== What you are asked to do ==
Write out the entries below in full, exactly as given.

__________________________________________________

Estimated by a model fitted to DFT

film of monoclinic Co₂Al₉ (001) on tetragonal PdHg (111) by estimated r2SCAN+rVV10 -> ideal work of separation 3.19 J/m^2
film of monoclinic CuAl (101̄) on C54 RuAl₂ (101) by estimated r2SCAN+rVV10 (remark: this method failed a lab check: work of separation) -> ideal work of separation 2.91 J/m^2
film of tetragonal yttrium tetraboride (001) on B2 LiTl (100) by estimated r2SCAN+rVV10 -> ideal work of separation 3.33 J/m^2
film of trigonal IrGe₄ (101̄1) on hexagonal zirconium (101̄1) by estimated r2SCAN+rVV10 -> ideal work of separation 3.68 J/m^2
film of cubic HoTl (110) on rhombohedral lanthanum aluminate (101̄4) by estimated r2SCAN+rVV10 (remark: this method failed a lab check: work of separation) -> ideal work of separation 2.08 J/m^2
film of orthorhombic scandium monogermanide (010) on hexagonal Zr₅Si₃ (101̄0) by estimated r2SCAN+rVV10 -> ideal work of separation 2.68 J/m^2
film of orthorhombic hafnium pentatelluride (010) on tetragonal potassium tetrachloropalladate(II) (100) by estimated r2SCAN+rVV10 (remark: this method failed a lab check: work of separation) -> ideal work of separation 0.16 J/m^2
film of tetragonal dimolybdenum boride (001) on MgCu2-type YNi₂ (100) by estimated r2SCAN+rVV10 -> ideal work of separation 4.3 J/m^2
film of cubic MgAu (111) on Co2Si-type dinickel germanide (100) by estimated r2SCAN+rVV10 -> ideal work of separation 2.38 J/m^2
film of hexagonal Ti₂AlC (0001) on cubic zirconium dodecaboride (110) by estimated r2SCAN+rVV10 -> ideal work of separation 5.56 J/m^2
film of tetragonal copper dialuminide (101) on hexagonal niobium nitride (101̄2) by estimated r2SCAN+rVV10 -> ideal work of separation 3.29 J/m^2
film of tetragonal copper(I) sulfide (100) on cubic germanium (110) by estimated r2SCAN+rVV10 -> ideal work of separation 0.91 J/m^2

Estimated by a model fitted to DFT

ML-predicted r²SCAN+rVV10 predicts that cubic ZrMo<sub>2</sub>(111) on rhombohedral Ba<sub>3</sub>P<sub>2</sub>O<sub>8</sub>(0001) (remark: this method failed a lab check: work of separation) has a work of separation of 1.3 J/m².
Estimates only: a machine-learned model predicted what each named method would give, and no value below is a calculation or measurement. Some random noise has been added.

Note on the Co_i defect at the plane of contact between YZn and Si(001) (remark: an idealized interface): segregation energy (negative when the best interface site is more stable than a site inside the semiconductor) with surrogate r2SCAN is -2.0 eV.
Surrogate r2SCAN predicts the segregation energy for the Sn_Si substitutional defect where PtSn4 meets Si(110) (remark: an idealized interface) to be about -0.2 eV.
For Cr on Ge(111) with P on a host lattice site at the interface (remark: an idealized interface), surrogate r2SCAN gives the dopant segregation energy (best interface site relative to the semiconductor interior, negative if the interface is preferred) as -2.1 eV.
For interstitial B placed at the amorphous Ti0.8B0.2O1.63N0.18-on-SiGe(001) interface (remark: an idealized interface; a learned potential made the glass), the surrogate r2SCAN interfacial dopant segregation energy is -1.71 eV.
Question: For the Y/Ge(111) heterointerface hosting a single O interstitial (remark: an idealized interface), what is the best-site segregation energy (interface minus semiconductor interior) in surrogate r2SCAN? Answer: -3.66 eV.

Surrogate-model predictions

{"compound": "HfZrO4", "space_group": "Pc", "system": "Be on Zr's site next to interstitial N, an ordered alloy", "method": "estimated HSE", "binding energy for n-type limit, EF = Ec (positive = bound) [eV]": 0.15}
{"compound": "monoclinic HfO2", "space_group": "P21/c", "system": "Sc on Hf's site next to interstitial N", "method": "ML-estimated HSE", "binding energy for (Sc_Hf–N_i)⁺ formed from Sc_Hf⁻ + N_i²⁺ (positive = bound) [eV]": 0.93}
{"compound": "diamond cubic Si", "space_group": "Fd-3m", "system": "Nb on Si's site next to Sn on Si's site", "method": "ML-HSE", "binding energy for (Nb_Si–Sn_Si)⁺ formed from Nb_Si⁺ + Sn_Si⁰ (positive = bound) [eV]": 0.19}
{"compound": "zinc-blende InP", "space_group": "F-43m", "system": "Ag on In's site next to O on P's site", "method": "estimated HSE", "binding energy for (Ag_In–O_P)⁰ formed from Ag_In⁻ + O_P⁺ (positive = bound) [eV]": 0.98}
{"compound": "4H-SiC", "space_group": "P63mc", "system": "Fe on C's site next to a vacancy of C", "method": "ML-HSE", "binding energy for (Fe_C–V_C)⁻ formed from Fe_C⁻ + V_C⁰ (positive = bound) [eV]": 2.46}
{"compound": "θ-Al2O3", "system": "substitutional F impurity at the O site next to a substitutional Br impurity at the O site", "method": "ML-predicted HSE", "binding energy for n-type limit, EF = Ec (positive = bound) [eV]": 1.03}
{"compound": "β-Ga2O3", "space_group": "C2/m", "system": "Br on O's site next to Lu on Ga's site", "method": "estimated HSE", "binding energy for (Br_O–Lu_Ga)⁺ formed from Br_O⁺ + Lu_Ga⁰ (positive = bound) [eV]": -0.18}
{"compound": "zinc-blende GaAs", "space_group": "F-43m", "system": "substitutional Zr impurity at the Ga site next to a substitutional Se impurity at the As site", "method": "estimated HSE", "binding energy for (Se_As–Zr_Ga)⁰ formed from Se_As⁺ + Zr_Ga⁺ + 2 e⁻ (positive = bound) [eV]": 0.17}
{"compound": "monoclinic ZrO2", "space_group": "P21/c", "system": "S on O's site next to W on Zr's site", "method": "surrogate HSE", "binding energy for (S_O–W_Zr)⁰ formed from S_O⁰ + W_Zr⁰ (positive = bound) [eV]": 0.49}
{"compound": "cubic ZnSe", "system": "interstitial Cu next to a substitutional Si impurity at the Zn site", "method": "ML-predicted HSE", "binding energy for EF = Ev + Eg/2 (positive = bound) [eV]": -0.66}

Estimated by a model fitted to DFT

| compound | space group | case | functional | remark | charge-state transition level (5+/4+) referenced to the VBM [eV] |
|---|---|---|---|---|---|
| monoclinic HfO2 | P21/c | hafnium–potassium complex (Hf_i–K_i) | ML-predicted HSE | shallow levels aren't counted | 3.23 |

__________________________________________________

== Solution for this exercise ==
Estimated by a model fitted to DFT

film of monoclinic Co₂Al₉ (001) on tetragonal PdHg (111) by estimated r2SCAN+rVV10 -> ideal work of separation 3.19 J/m^2
film of monoclinic CuAl (101̄) on C54 RuAl₂ (101) by estimated r2SCAN+rVV10 (remark: this method failed a lab check: work of separation) -> ideal work of separation 2.91 J/m^2
film of tetragonal yttrium tetraboride (001) on B2 LiTl (100) by estimated r2SCAN+rVV10 -> ideal work of separation 3.33 J/m^2
film of trigonal IrGe₄ (101̄1) on hexagonal zirconium (101̄1) by estimated r2SCAN+rVV10 -> ideal work of separation 3.68 J/m^2
film of cubic HoTl (110) on rhombohedral lanthanum aluminate (101̄4) by estimated r2SCAN+rVV10 (remark: this method failed a lab check: work of separation) -> ideal work of separation 2.08 J/m^2
film of orthorhombic scandium monogermanide (010) on hexagonal Zr₅Si₃ (101̄0) by estimated r2SCAN+rVV10 -> ideal work of separation 2.68 J/m^2
film of orthorhombic hafnium pentatelluride (010) on tetragonal potassium tetrachloropalladate(II) (100) by estimated r2SCAN+rVV10 (remark: this method failed a lab check: work of separation) -> ideal work of separation 0.16 J/m^2
film of tetragonal dimolybdenum boride (001) on MgCu2-type YNi₂ (100) by estimated r2SCAN+rVV10 -> ideal work of separation 4.3 J/m^2
film of cubic MgAu (111) on Co2Si-type dinickel germanide (100) by estimated r2SCAN+rVV10 -> ideal work of separation 2.38 J/m^2
film of hexagonal Ti₂AlC (0001) on cubic zirconium dodecaboride (110) by estimated r2SCAN+rVV10 -> ideal work of separation 5.56 J/m^2
film of tetragonal copper dialuminide (101) on hexagonal niobium nitride (101̄2) by estimated r2SCAN+rVV10 -> ideal work of separation 3.29 J/m^2
film of tetragonal copper(I) sulfide (100) on cubic germanium (110) by estimated r2SCAN+rVV10 -> ideal work of separation 0.91 J/m^2

Estimated by a model fitted to DFT

ML-predicted r²SCAN+rVV10 predicts that cubic ZrMo<sub>2</sub>(111) on rhombohedral Ba<sub>3</sub>P<sub>2</sub>O<sub>8</sub>(0001) (remark: this method failed a lab check: work of separation) has a work of separation of 1.3 J/m².
Estimates only: a machine-learned model predicted what each named method would give, and no value below is a calculation or measurement. Some random noise has been added.

Note on the Co_i defect at the plane of contact between YZn and Si(001) (remark: an idealized interface): segregation energy (negative when the best interface site is more stable than a site inside the semiconductor) with surrogate r2SCAN is -2.0 eV.
Surrogate r2SCAN predicts the segregation energy for the Sn_Si substitutional defect where PtSn4 meets Si(110) (remark: an idealized interface) to be about -0.2 eV.
For Cr on Ge(111) with P on a host lattice site at the interface (remark: an idealized interface), surrogate r2SCAN gives the dopant segregation energy (best interface site relative to the semiconductor interior, negative if the interface is preferred) as -2.1 eV.
For interstitial B placed at the amorphous Ti0.8B0.2O1.63N0.18-on-SiGe(001) interface (remark: an idealized interface; a learned potential made the glass), the surrogate r2SCAN interfacial dopant segregation energy is -1.71 eV.
Question: For the Y/Ge(111) heterointerface hosting a single O interstitial (remark: an idealized interface), what is the best-site segregation energy (interface minus semiconductor interior) in surrogate r2SCAN? Answer: -3.66 eV.

Surrogate-model predictions

{"compound": "HfZrO4", "space_group": "Pc", "system": "Be on Zr's site next to interstitial N, an ordered alloy", "method": "estimated HSE", "binding energy for n-type limit, EF = Ec (positive = bound) [eV]": 0.15}
{"compound": "monoclinic HfO2", "space_group": "P21/c", "system": "Sc on Hf's site next to interstitial N", "method": "ML-estimated HSE", "binding energy for (Sc_Hf–N_i)⁺ formed from Sc_Hf⁻ + N_i²⁺ (positive = bound) [eV]": 0.93}
{"compound": "diamond cubic Si", "space_group": "Fd-3m", "system": "Nb on Si's site next to Sn on Si's site", "method": "ML-HSE", "binding energy for (Nb_Si–Sn_Si)⁺ formed from Nb_Si⁺ + Sn_Si⁰ (positive = bound) [eV]": 0.19}
{"compound": "zinc-blende InP", "space_group": "F-43m", "system": "Ag on In's site next to O on P's site", "method": "estimated HSE", "binding energy for (Ag_In–O_P)⁰ formed from Ag_In⁻ + O_P⁺ (positive = bound) [eV]": 0.98}
{"compound": "4H-SiC", "space_group": "P63mc", "system": "Fe on C's site next to a vacancy of C", "method": "ML-HSE", "binding energy for (Fe_C–V_C)⁻ formed from Fe_C⁻ + V_C⁰ (positive = bound) [eV]": 2.46}
{"compound": "θ-Al2O3", "system": "substitutional F impurity at the O site next to a substitutional Br impurity at the O site", "method": "ML-predicted HSE", "binding energy for n-type limit, EF = Ec (positive = bound) [eV]": 1.03}
{"compound": "β-Ga2O3", "space_group": "C2/m", "system": "Br on O's site next to Lu on Ga's site", "method": "estimated HSE", "binding energy for (Br_O–Lu_Ga)⁺ formed from Br_O⁺ + Lu_Ga⁰ (positive = bound) [eV]": -0.18}
{"compound": "zinc-blende GaAs", "space_group": "F-43m", "system": "substitutional Zr impurity at the Ga site next to a substitutional Se impurity at the As site", "method": "estimated HSE", "binding energy for (Se_As–Zr_Ga)⁰ formed from Se_As⁺ + Zr_Ga⁺ + 2 e⁻ (positive = bound) [eV]": 0.17}
{"compound": "monoclinic ZrO2", "space_group": "P21/c", "system": "S on O's site next to W on Zr's site", "method": "surrogate HSE", "binding energy for (S_O–W_Zr)⁰ formed from S_O⁰ + W_Zr⁰ (positive = bound) [eV]": 0.49}
{"compound": "cubic ZnSe", "system": "interstitial Cu next to a substitutional Si impurity at the Zn site", "method": "ML-predicted HSE", "binding energy for EF = Ev + Eg/2 (positive = bound) [eV]": -0.66}

Estimated by a model fitted to DFT

| compound | space group | case | functional | remark | charge-state transition level (5+/4+) referenced to the VBM [eV] |
|---|---|---|---|---|---|
| monoclinic HfO2 | P21/c | hafnium–potassium complex (Hf_i–K_i) | ML-predicted HSE | shallow levels aren't counted | 3.23 |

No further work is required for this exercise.